[REQUIRED WORK]
Reproduce, exactly and in full, only the lines below from the one containing "tetragonal P42/nmc HfO2" through the one containing "Y/Nb-substituted SrTiO3 in".

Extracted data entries
Crystal & System & Method & Remark & Result \\
\hline
tetragonal P42/nmc HfO2 with Y and Ta substituting 6.25% and 6.25% of the cations, respectively & polar-phase (001) in-plane lattice, ε∥ = 0%, this phase in its lowest-energy epitaxial orientation, single quasirandom Hf28Y2Ta2O64 supercell & DFT (LDA) & the same calculation in r2SCAN+rVV10 missed its lab check; the tetragonal cell is distorted, and is tetragonal only on average; linear only in small fields & mean static permittivity (at fixed strain) 43.5; static permittivity normal to the film (at fixed strain, with its fourfold axis in the film's plane) 56.7; lowest principal static permittivity (at fixed strain) 20.2; middle principal static permittivity (at fixed strain) 45.0; highest principal static permittivity (at fixed strain) 65.1 \\
Y/Nb-substituted SrTiO3 in the perovskite structure (1 Ti-site Y and 1 Ti-site Nb per 8 f.u.) & most stable configuration found, fully relaxed, P1 symmetry, pseudocubic a ≤ b ≤ c, clamped single-domain values at 0 K & DFT (LDA) & the same calculation in r2SCAN+rVV10 missed its lab check; the cell is polar, so this may be a frozen ferroelectric's response; omits the quantum motion that keeps real SrTiO3 non-polar & mean static permittivity 63.9; static permittivity along a 49.8; static permittivity along b 72.7; static permittivity along c 69.2 \\
polar orthorhombic HfO2 (space group 29) with cation-site Ca at 3.12% and compensating O vacancies on 1.56% of the O sublattice & (001)-oriented film at +1% biaxial strain, single Hf31CaO63 special quasirandom structure & DFT-PBEsol & not checked against measurements & mean static permittivity (at fixed strain) 23.3; static permittivity normal to the film (at fixed strain) 23.6; mean optical permittivity 5.06; static permittivity along the long axis a (at fixed strain) 20.7; static permittivity along b (at fixed strain) 25.6; static permittivity along the polar axis c (at fixed strain) 23.6 \\
HfO2, tetragonal, S.G. P42/nmc, 6.25% of cation sites occupied by Si & polar-phase (111) in-plane lattice, ε∥ = +1%, this phase in its lowest-energy epitaxial orientation, single quasirandom Hf30Si2O64 supercell & r2SCAN+rVV10 & this method missed its lab check; the tetragonal cell is distorted, and is tetragonal only on average & mean static permittivity (at fixed strain) 33.2; static permittivity normal to the film (at fixed strain, with its fourfold axis at about 55° to the film's normal) 44.4; lowest principal static permittivity (at fixed strain) 20.3; middle principal static permittivity (at fixed strain) 30.9; highest principal static permittivity (at fixed strain) 48.4 \\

[ANSWER TO THIS EXERCISE]
tetragonal P42/nmc HfO2 with Y and Ta substituting 6.25% and 6.25% of the cations, respectively & polar-phase (001) in-plane lattice, ε∥ = 0%, this phase in its lowest-energy epitaxial orientation, single quasirandom Hf28Y2Ta2O64 supercell & DFT (LDA) & the same calculation in r2SCAN+rVV10 missed its lab check; the tetragonal cell is distorted, and is tetragonal only on average; linear only in small fields & mean static permittivity (at fixed strain) 43.5; static permittivity normal to the film (at fixed strain, with its fourfold axis in the film's plane) 56.7; lowest principal static permittivity (at fixed strain) 20.2; middle principal static permittivity (at fixed strain) 45.0; highest principal static permittivity (at fixed strain) 65.1 \\
Y/Nb-substituted SrTiO3 in the perovskite structure (1 Ti-site Y and 1 Ti-site Nb per 8 f.u.) & most stable configuration found, fully relaxed, P1 symmetry, pseudocubic a ≤ b ≤ c, clamped single-domain values at 0 K & DFT (LDA) & the same calculation in r2SCAN+rVV10 missed its lab check; the cell is polar, so this may be a frozen ferroelectric's response; omits the quantum motion that keeps real SrTiO3 non-polar & mean static permittivity 63.9; static permittivity along a 49.8; static permittivity along b 72.7; static permittivity along c 69.2 \\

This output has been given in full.